→ Required action: Below is a block of entries; repeat exactly the lines starting at the line that contains "coupling 0.32 eV \\" and ending at the line that contains "sphalerite zinc selenide, Asᵢ;", both included.

Stored data:
Pb₂SnSi (P3m1, no. 156) was studied in PET-OMAD-S (machine-learned potential), where its ΔHf equals 0.3 eV/atom.

Ta₃Na₄SbO₁₂ (P1̄, no. 2) was studied in SevenNet-0 (machine-learned potential), where its ΔHf equals -2.4 eV/atom.

Within SevenNet-0 (machine-learned potential), Ti2TaPd3Ge3 (Amm2) is found to have a ΔHf of -0.6 eV/atom.

GaIn₂Sb₃ (P3m1, no. 156) was studied in SevenNet-0 (machine-learned potential), where its ΔHf equals -0.1 eV/atom.

Al₂In₃As₄Sb (R3m, no. 160) was studied in DFT (PBE), where its ΔHf equals -0.2 eV/atom.

HfSr₂O₄ (Pbam, no. 55) was studied in DFT (PBE), where its ΔHf equals -3.2 eV/atom.

In2Ga3AlP6 (Cm) was studied in DFT (PBE), where its ΔHf equals -0.4 eV/atom.

Within DFT (r2SCAN), CoMnBa₂O₆ (P3̄m1, no. 164) is found to have a ΔHf of -2.3 eV/atom.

Simulation summary

## Li$_{2}$CoSi$_{2}$N$_{5}$ (Cmc2$_{1}$)
r2SCAN results
calculated E$_{g}$^dir: 0.55 eV

## LiU$_{3}$O$_{8}$ (Amm2)
r2SCAN results
calculated E$_{g}$^dir: 1.32 eV

## LiMnGaF$_{7}$ (P$\bar{1}$)
r2SCAN+U results
calculated E$_{g}$^dir: 2.04 eV

## Rb2LiCl3 (Cmcm)
HSE06 results
calculated E$_{g}$^dir: 6.58 eV

## Li$_{3}$Co$_{3}$Te$_{2}$O$_{12}$ (P$\bar{1}$)
r2SCAN+rVV10 results
calculated E$_{g}$^dir: 0.24 eV

## HgIn$_{2}$SeS$_{3}$ (R$\bar{3}$m)
r2SCAN+rVV10 results
calculated E$_{g}$^dir: 0.74 eV

## ilmenite TiSnO$_{3}$
HSE06 results
calculated E$_{g}$^dir: 2.65 eV

## Ac3O4(N3) (Cmmm)
r2SCANh results
calculated E$_{g}$^dir: 4.13 eV
theoretical density: 7.18 g/cm³

## TlCu$_{2}$GaSe$_{4}$ (I$\bar{4}$2m)
HSE06 results
calculated E$_{g}$^dir: 0.28 eV
theoretical density: 6.24 g/cm³

## Ra$_{2}$ZnWO$_{6}$ (P6$_{3}$mc)
HSE06 results
calculated E$_{g}$^dir: 4.78 eV

## CsAgNpS$_{3}$ (Cmcm)
r2SCAN results
calculated E$_{g}$^dir: 0.91 eV

## LiMgBeH$_{5}$ (P$\bar{1}$)
HSE06 results
calculated E$_{g}$^dir: 5.61 eV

Calculated properties

crystal; symmetry; functional; remark; ΔE_mix vs. Cm Ga2AlSb3 and Cm In2AlSb3 [meV/atom]
Al2Ga3InSb6; Cm, #8; AM05; doubtful: it includes the strain energy of another functional's geometry; 5.704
Simulation summary

We ran RPBE at r²SCAN's lattice on the nitrogen–hydrogen complex (N_C–H_i) in 4H-carborundum (4H polytype, charge 0, Cs symmetry, local vibrational mode: the highest of 4) and found that its harmonic wavenumber is 1692 cm-1.
When the band of the O-H stretch of hydrogen-bonded OH bonded to two Hf (the lower in wavenumber of 2 such; one mode per cell) at the reacting site after the step O-H* + MoO2Cl2 → O-MoO2Cl* + HCl on hydroxylated (-111)-oriented monoclinic HfO2 surface with 2.3 × 10¹⁴ terminal and 2.3 × 10¹⁴ bridging OH per cm² (A_cell = 1.3 nm²) is calculated with rev-vdW-DF2 (remark: such values missed their lab check in r2SCAN+rVV10; the product may have lower forms), the harmonic wavenumber is 3065 cm-1.
When the carbon–nitrogen complex (C_Si–N_i) in diamond cubic elemental silicon (Fd-3m) (charge +1, Cs symmetry, local vibrational mode: the 3rd highest of 5, mainly a stretch of Si-C) is calculated with PBEsol at r²SCAN's lattice, the harmonic wavenumber (64-site cell, one k-point) is 695 cm-1.
We ran PBEsol on the band of the rock of CH3 bonded to Si (the 3rd highest in wavenumber of 4 such; one mode per cell) at the reacting site after the step N-H* + SiMe3(NMe2) → N-SiMe2(NMe2)* + CH4 on β-Si3N4(0001) with NH2 and NH coverages of 6.0 and 6.0 nm⁻² (A_cell = 1.5 nm²) (remark: such values missed their lab check in r2SCAN+rVV10; the product may have lower forms) and found that its harmonic wavenumber is 719 cm-1.
We ran r²SCAN+rVV10 on the band of the rock of CH3 bonded to O (4 modes per cell) at the reacting site after the step O-H* + SiPh(OMe)3 → O-SiPh(OMe)2* + MeOH on amorphous SiO2 with 4.1 OH per nm² (1.5 nm² cell) (remark: such values missed their lab check in r2SCAN+rVV10; one small patch, and a learned potential made the glass; the product may have lower forms) and found that its harmonic wavenumber (intensity-weighted mean) is 1205 cm-1 and its harmonic wavenumber with D in place of H is 929 cm-1.
When the band of the Si-O stretch of O bonded to two Al and Si (mixed with the skeletal bend at Si bonded to three C and O; one mode per cell) at the reacting site after the step O-H* + SiMe3Cl → O-SiMe3* + HCl on hydroxylated α-Al2O3(0001), with 15.3 bridging OH per nm² (1.4 nm² cell) is calculated with HSE06-D3(BJ) (remark: such values missed their lab check in r2SCAN+rVV10; the product may have lower forms), the harmonic wavenumber is 930 cm-1.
Simulation summary

compound & symmetry & system & theory & result \\
\hline
MgNi4O6 & Cmcm & (130) surface & r2SCAN & work function 4.75 eV \\
V$_2$Ru$_3$Be (10$\bar{1}$3) surface & P$\bar{3}$m1 & - & r2SCAN & surface energy 3.23 J/m² \\
TaPt (201) surface & P4/mmm & - & r2SCAN & work function 4.66 eV \\
CeAuSb & P6$_3$/mmc & - & r2SCAN & energy of formation -1.04 eV per atom \\
MgBeSn2As4 & I-4 & - & r2SCAN+rVV10 & elongation of the equilibrium shape 1.087; flatness of the equilibrium shape 1; share of the equilibrium shape on its main form of face 34 %; mean surface energy of the equilibrium shape 0.87 J/m²; formation energy of a 5 nm particle -0.137 eV per atom; sphericity of the equilibrium shape 0.96 \\
baddeleyite (ZrO$_2$) & - & Mg$_{Zr}$ defect & r2SCAN, against HSE06's band edges & defect's donor level, below the conduction-band bottom 4.30 eV; defect's acceptor level, above the valence-band top 1.26 eV; defect's deepest level, from the nearer band edge 1.26 eV \\
CuHgInTe$_3$ & I$\bar{4}$2d & - & HSE06 & calculated least direct gap 0.59 eV; calculated band gap with spin-orbit coupling 0.32 eV \\
GaRuO$_4$ & I4$_1$md & - & HSE06 & calculated least direct gap 1.48 eV; calculated band gap with spin-orbit coupling 1.48 eV \\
Within DFT-r2SCAN, a neutral V_Si center in zinc-blende SiGe (54-atom simulation cell) is found to have an average nearest-neighbor outward relaxation at the defect site of -0.128 Å and a greatest distance moved by any host atom of 0.128 Å.
Within DFT-PBEsol, a neutral V_O center (next to 4 Mg and 2 Zn) in ZnMg3O4 [Pm-3m, no. 221] (32-atom simulation cell) is found to have an average nearest-neighbor outward relaxation at the defect site of -0.032 Å and a greatest distance moved by any host atom of 0.223 Å.
A neutral O vacancy (site 2 of 4) in ZrTi3O8 [P2/m] (48-atom cell) was studied in DFT-r2SCAN, where its average nearest-neighbor outward relaxation at the defect site equals 0.290 Å and its greatest distance moved by any host atom equals 0.303 Å.
A neutral V_O center (4-fold site) in monoclinic hafnium(IV) oxide [P2_1/c, no. 14] (24-atom simulation cell) was studied in DFT-PBEsol, where its average nearest-neighbor outward relaxation at the defect site equals -0.003 Å and its greatest distance moved by any host atom equals 0.047 Å.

First-principles data

sphalerite zinc selenide, Asᵢ; r²SCAN (remark: the spin is unsure; a lower state may be missing; the guest may have taken a host atom's site); number of unpaired electrons (q = +3): 0.0
cubic magnesium oxide (#225), Y_Mg; r²SCAN; number of unpaired electrons (q = +1): 0.0; number of unpaired electrons (q = 0): 1
zinc-blende GaAs (F-43m), interstitial Ti; r²SCAN (remark: the spin is unsure; a lower state may be missing); number of unpaired electrons (q = +2): 2; number of unpaired electrons (q = +1): 3; local magnetic moment on the Ti atom in charge state +2, within its PAW sphere: 1.41 Bohr magnetons; local magnetic moment on the Ti atom in charge state +1, within its PAW sphere: 1.78 Bohr magnetons
diamond cubic silicon (#227), Pt_Si; r²SCAN (remark: the spin is unsure); number of unpaired electrons (q = +2): 0.0; number of unpaired electrons (q = +1): 1; number of unpaired electrons (q = 0): 0.0; number of unpaired electrons (q = -1): 1; local magnetic moment on the Pt atom in charge state +1, within its PAW sphere: 0.18 Bohr magnetons; local magnetic moment on the Pt atom in charge state -1, within its PAW sphere: 0.20 Bohr magnetons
First-principles data

| formula | space group | functional | remark | net spin moment [μ_B/atom] |
|---|---|---|---|---|
| triclinic RuCaO4 | P-1 | r2SCAN | - | 0.00 |
| monoclinic VMgBiO5 | P21/c | r2SCAN+rVV10 | - | 0.00 |
| cubic Be2Co4Mo3W3C2 | F-43m | PBEsol | - | 0.19 |
| monoclinic HfZn2GeO6 | P21/c | r2SCAN+rVV10 | - | 0.00 |
| Cu3SiO3 | P2221 | r2SCAN | - | 0.00 |
| tetragonal Sc4SiS3 | I4/mmm | r2SCAN | - | 0.00 |
| monoclinic VAsO5 | Cc | r2SCANh | - | 0.00 |
| tetragonal Co2MgO3 | P4/mmm | r2SCAN+U | - | 0.00 |
| orthorhombic V4SnTl3O16 | Pmm2 | r2SCAN | the magnetic order is undecided | 0.04 |
| orthorhombic AgMn5Ge4 | Pmm2 | r2SCAN | the magnetic order is undecided | 0.01 |
| Sr9Ga20O34Cl10 | P-3 | r2SCANh | - | 0.00 |
| cubic RhCo2Mn | F-43m | r2SCAN | - | 2.17 |
| monoclinic CoFeNb2 | C2/m | r2SCAN | the magnetic order is undecided | 0.54 |
| monoclinic Ir5BaB3 | C2 | r2SCAN | - | 0.00 |
| SrZn2MoN4 | P4/nmm | r2SCAN | - | 0.00 |
| Mg2ZrO3 | P-4m2 | r2SCAN | - | 0.00 |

→ Solution to the exercise:
CuHgInTe$_3$ & I$\bar{4}$2d & - & HSE06 & calculated least direct gap 0.59 eV; calculated band gap with spin-orbit coupling 0.32 eV \\
GaRuO$_4$ & I4$_1$md & - & HSE06 & calculated least direct gap 1.48 eV; calculated band gap with spin-orbit coupling 1.48 eV \\
Within DFT-r2SCAN, a neutral V_Si center in zinc-blende SiGe (54-atom simulation cell) is found to have an average nearest-neighbor outward relaxation at the defect site of -0.128 Å and a greatest distance moved by any host atom of 0.128 Å.
Within DFT-PBEsol, a neutral V_O center (next to 4 Mg and 2 Zn) in ZnMg3O4 [Pm-3m, no. 221] (32-atom simulation cell) is found to have an average nearest-neighbor outward relaxation at the defect site of -0.032 Å and a greatest distance moved by any host atom of 0.223 Å.
A neutral O vacancy (site 2 of 4) in ZrTi3O8 [P2/m] (48-atom cell) was studied in DFT-r2SCAN, where its average nearest-neighbor outward relaxation at the defect site equals 0.290 Å and its greatest distance moved by any host atom equals 0.303 Å.
A neutral V_O center (4-fold site) in monoclinic hafnium(IV) oxide [P2_1/c, no. 14] (24-atom simulation cell) was studied in DFT-PBEsol, where its average nearest-neighbor outward relaxation at the defect site equals -0.003 Å and its greatest distance moved by any host atom equals 0.047 Å.

First-principles data

sphalerite zinc selenide, Asᵢ; r²SCAN (remark: the spin is unsure; a lower state may be missing; the guest may have taken a host atom's site); number of unpaired electrons (q = +3): 0.0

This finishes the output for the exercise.